What the task requires: Every line of the data needs to be returned exactly.
[Material for the task Boundary: Start]
Simulation summary

crystal  space group  system  functional  remark  result
MgAgAsS₄  I4̄, no. 82  -  r²SCAN  -  cell volume per atom 23 Å³ per atom
ZnBaS₂O₈  R3̄, no. 148  -  GGA-PBEsol  -  cell volume per atom 13 Å³ per atom
PtPdSi  F4̄3m, no. 216  -  LDA  -  lowest zone-centre optic mode frequency (negative when imaginary) 187.1 cm-1
AlHg₂AgSe₃S  Cm, no. 8  -  r2SCAN+rVV10  -  cell volume per atom 26 Å³ per atom
V₂TiBaO₈  P3̄m1, no. 164  -  GGA-PBEsol  -  cell volume per atom 15 Å³ per atom
Al₅P₂AsSb₂  R3m, no. 160  (0001)-plane biaxial strain: -2%  GGA-PBEsol  -  cell volume per atom 24 Å³ per atom
Pt₃YB₂  P6/mmm, no. 191  -  r²SCAN  -  ρ 13.68 g/cm^3; avg. NN distance rNN 2.424 Å; cell parameter a 5.402 Å; c 3.341 Å; average nearest-neighbor distance at the 4-coordinate Pt site 2.285 Å
Fr2K6Te3Se  Fmm2  -  SCAN  -  directionally averaged hole effective mass (harmonic mean) 1.803 m0
Ru₆GeSi₂  P6̄2m, no. 189  -  WC  -  DOS near EF (about ±0.2 eV) 0.975 states/eV per atom
Sc2AsTe  P63/mmc  -1% biaxial strain in the (0001) plane  r²SCAN  -  cell volume per atom 23 Å³ per atom
ZrLa₂CaO₆  R3, no. 146  using the SrLa₂ZrO₆ cell parameters  r²SCAN  -  lowest zone-centre optic mode frequency (negative when imaginary) 106.5 cm-1; direction-averaged optical dielectric constant 4.095; direction-averaged n(0) 2.024; birefringence Δn (ne − no) -0.052
ZnVNb₄  Amm2, no. 38  -  GGA-PBEsol  -  cell volume per atom 16 Å³ per atom
B20 manganese monosilicide  -  -  HSE06  doubtful  lowest zone-centre optic mode frequency (negative when imaginary) 153.9 cm-1
double perovskite La₂MgGeO₆  -  -  LDA  -  cell volume per atom 11 Å³ per atom
Al₅P₂As₃  I4̄m2, no. 119  +2% biaxial strain parallel to (110), zero out-of-plane strain  r²SCAN  -  lowest zone-centre optic mode frequency (negative when imaginary) 82.12 cm-1; direction-averaged optical dielectric constant 7.973; direction-averaged n(0) 2.824
AgScBaS₂Te  Cmcm, no. 63  -  r²SCAN  doubtful  direction-averaged optical dielectric constant 7.224; direction-averaged n(0) 2.688
Ir₂HfSc₂  P3̄m1, no. 164  under uniaxial strain of +1.5% in the [112̄0] direction  HSE12s  -  cell volume per atom 20 Å³ per atom
BiNiIn  F4̄3m, no. 216  -  PET-OMAD-S (machine-learned potential)  -  cell volume per atom 21 Å³ per atom
TiMgK₂Te₄  I4̄2m, no. 121  -  HSE06  -  lowest zone-centre optic mode frequency (negative when imaginary) 50.82 cm-1
WRuN  C2/m  -  GGA-PBEsol  -  bulk modulus 361 GPa
Co₂MnMg  P4/mmm, no. 123  (001)-plane biaxial strain: -1.5%  PET-OMat-S (machine-learned potential)  without LO-TO splitting  top zone-centre optical mode 304 cm-1
xenon dibromide  I4/mmm, no. 139  -  MGGAC  doubtful  CBM effective mass 1.09 m0
VTaNb  Imma, no. 74  -  LDA  doubtful: it includes the strain energy of another functional's geometry  formation enthalpy 0.1 eV atom⁻¹
NbFr₂SeCl₅  I4mm, no. 107  under uniaxial strain of +3% in the [001] direction  r²SCAN  -  average transverse strain -0.779 %
AuVZr₂N  P4/mmm, no. 123  -  MACE-MPA-0 (machine-learned potential)  -  C44 64.08 GPa; ν_VRH 0.307; aggregate compressional wave velocity VP 4.939 km s⁻¹; transverse sound velocity vt of the polycrystalline aggregate 2.605 km s⁻¹; elastic-constant Debye temperature TD 345.3 K
EuOH  R3̄m, no. 166  (0001)-plane biaxial strain: -4.5%  GGA-PBEsol  -  largest local magnetic moment (spin contribution) 6.031 Bohr magnetons; ΔE vs. the undeformed cell 43.05 meV per atom; average in-plane stress (tensile positive) -12.39 GPa
CoNiCuSn2  P3m1  -  PET-OMat-S (machine-learned potential)  -  cell volume per atom 16 Å³ per atom
Ga₃Al₃P₄As₂  P3m1, no. 156  -  PET-OMAD-S (machine-learned potential)  -  C44 36.42 GPa; ν_VRH 0.269; theoretical Vickers hardness (Hv, empirical model) 6.258 GPa; aggregate compressional wave velocity VP 5.953 km s⁻¹; transverse sound velocity vt of the polycrystalline aggregate 3.348 km s⁻¹; elastic-constant Debye temperature TD 401.3 K
Cd₃Mg₂SeS₄  Cm, no. 8  -  r²SCAN  -  calculated min. direct gap 2.232 eV
ZrHf₂Se₄Te₂  P3m1, no. 156  -  rVV10  -  cell volume per atom 28 Å³ per atom
PbCdTe₂  R3m, no. 160  -  vdW-DF2  -  CBM effective mass 0.18 m0
InMgLi₂  Fm3̄m, no. 225  -  r²SCAN  -  DOS near EF (about ±0.2 eV) 0.283 states/eV per atom; mean magnitude of the group velocity on the Fermi surface 10.58 10⁵ m/s; polarization-averaged intraband plasma energy 6.738 eV; orientation-averaged ρλ product 11.61 10⁻¹⁶ Ω m²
[Material for the task Boundary: End]
Solution below:
Simulation summary

crystal  space group  system  functional  remark  result
MgAgAsS₄  I4̄, no. 82  -  r²SCAN  -  cell volume per atom 23 Å³ per atom
ZnBaS₂O₈  R3̄, no. 148  -  GGA-PBEsol  -  cell volume per atom 13 Å³ per atom
PtPdSi  F4̄3m, no. 216  -  LDA  -  lowest zone-centre optic mode frequency (negative when imaginary) 187.1 cm-1
AlHg₂AgSe₃S  Cm, no. 8  -  r2SCAN+rVV10  -  cell volume per atom 26 Å³ per atom
V₂TiBaO₈  P3̄m1, no. 164  -  GGA-PBEsol  -  cell volume per atom 15 Å³ per atom
Al₅P₂AsSb₂  R3m, no. 160  (0001)-plane biaxial strain: -2%  GGA-PBEsol  -  cell volume per atom 24 Å³ per atom
Pt₃YB₂  P6/mmm, no. 191  -  r²SCAN  -  ρ 13.68 g/cm^3; avg. NN distance rNN 2.424 Å; cell parameter a 5.402 Å; c 3.341 Å; average nearest-neighbor distance at the 4-coordinate Pt site 2.285 Å
Fr2K6Te3Se  Fmm2  -  SCAN  -  directionally averaged hole effective mass (harmonic mean) 1.803 m0
Ru₆GeSi₂  P6̄2m, no. 189  -  WC  -  DOS near EF (about ±0.2 eV) 0.975 states/eV per atom
Sc2AsTe  P63/mmc  -1% biaxial strain in the (0001) plane  r²SCAN  -  cell volume per atom 23 Å³ per atom
ZrLa₂CaO₆  R3, no. 146  using the SrLa₂ZrO₆ cell parameters  r²SCAN  -  lowest zone-centre optic mode frequency (negative when imaginary) 106.5 cm-1; direction-averaged optical dielectric constant 4.095; direction-averaged n(0) 2.024; birefringence Δn (ne − no) -0.052
ZnVNb₄  Amm2, no. 38  -  GGA-PBEsol  -  cell volume per atom 16 Å³ per atom
B20 manganese monosilicide  -  -  HSE06  doubtful  lowest zone-centre optic mode frequency (negative when imaginary) 153.9 cm-1
double perovskite La₂MgGeO₆  -  -  LDA  -  cell volume per atom 11 Å³ per atom
Al₅P₂As₃  I4̄m2, no. 119  +2% biaxial strain parallel to (110), zero out-of-plane strain  r²SCAN  -  lowest zone-centre optic mode frequency (negative when imaginary) 82.12 cm-1; direction-averaged optical dielectric constant 7.973; direction-averaged n(0) 2.824
AgScBaS₂Te  Cmcm, no. 63  -  r²SCAN  doubtful  direction-averaged optical dielectric constant 7.224; direction-averaged n(0) 2.688
Ir₂HfSc₂  P3̄m1, no. 164  under uniaxial strain of +1.5% in the [112̄0] direction  HSE12s  -  cell volume per atom 20 Å³ per atom
BiNiIn  F4̄3m, no. 216  -  PET-OMAD-S (machine-learned potential)  -  cell volume per atom 21 Å³ per atom
TiMgK₂Te₄  I4̄2m, no. 121  -  HSE06  -  lowest zone-centre optic mode frequency (negative when imaginary) 50.82 cm-1
WRuN  C2/m  -  GGA-PBEsol  -  bulk modulus 361 GPa
Co₂MnMg  P4/mmm, no. 123  (001)-plane biaxial strain: -1.5%  PET-OMat-S (machine-learned potential)  without LO-TO splitting  top zone-centre optical mode 304 cm-1
xenon dibromide  I4/mmm, no. 139  -  MGGAC  doubtful  CBM effective mass 1.09 m0
VTaNb  Imma, no. 74  -  LDA  doubtful: it includes the strain energy of another functional's geometry  formation enthalpy 0.1 eV atom⁻¹
NbFr₂SeCl₅  I4mm, no. 107  under uniaxial strain of +3% in the [001] direction  r²SCAN  -  average transverse strain -0.779 %
AuVZr₂N  P4/mmm, no. 123  -  MACE-MPA-0 (machine-learned potential)  -  C44 64.08 GPa; ν_VRH 0.307; aggregate compressional wave velocity VP 4.939 km s⁻¹; transverse sound velocity vt of the polycrystalline aggregate 2.605 km s⁻¹; elastic-constant Debye temperature TD 345.3 K
EuOH  R3̄m, no. 166  (0001)-plane biaxial strain: -4.5%  GGA-PBEsol  -  largest local magnetic moment (spin contribution) 6.031 Bohr magnetons; ΔE vs. the undeformed cell 43.05 meV per atom; average in-plane stress (tensile positive) -12.39 GPa
CoNiCuSn2  P3m1  -  PET-OMat-S (machine-learned potential)  -  cell volume per atom 16 Å³ per atom
Ga₃Al₃P₄As₂  P3m1, no. 156  -  PET-OMAD-S (machine-learned potential)  -  C44 36.42 GPa; ν_VRH 0.269; theoretical Vickers hardness (Hv, empirical model) 6.258 GPa; aggregate compressional wave velocity VP 5.953 km s⁻¹; transverse sound velocity vt of the polycrystalline aggregate 3.348 km s⁻¹; elastic-constant Debye temperature TD 401.3 K
Cd₃Mg₂SeS₄  Cm, no. 8  -  r²SCAN  -  calculated min. direct gap 2.232 eV
ZrHf₂Se₄Te₂  P3m1, no. 156  -  rVV10  -  cell volume per atom 28 Å³ per atom
PbCdTe₂  R3m, no. 160  -  vdW-DF2  -  CBM effective mass 0.18 m0
InMgLi₂  Fm3̄m, no. 225  -  r²SCAN  -  DOS near EF (about ±0.2 eV) 0.283 states/eV per atom; mean magnitude of the group velocity on the Fermi surface 10.58 10⁵ m/s; polarization-averaged intraband plasma energy 6.738 eV; orientation-averaged ρλ product 11.61 10⁻¹⁶ Ω m²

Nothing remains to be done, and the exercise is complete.